Task requirements –
Would you please copy each line below that includes the string "give"?

*** Data section Section Begins ***

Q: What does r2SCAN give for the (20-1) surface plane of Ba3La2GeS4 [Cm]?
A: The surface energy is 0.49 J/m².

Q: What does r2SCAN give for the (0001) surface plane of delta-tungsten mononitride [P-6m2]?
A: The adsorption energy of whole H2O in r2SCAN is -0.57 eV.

*** Data section Section Ends ***

Solution to the exercise –
Q: What does r2SCAN give for the (20-1) surface plane of Ba3La2GeS4 [Cm]?
Q: What does r2SCAN give for the (0001) surface plane of delta-tungsten mononitride [P-6m2]?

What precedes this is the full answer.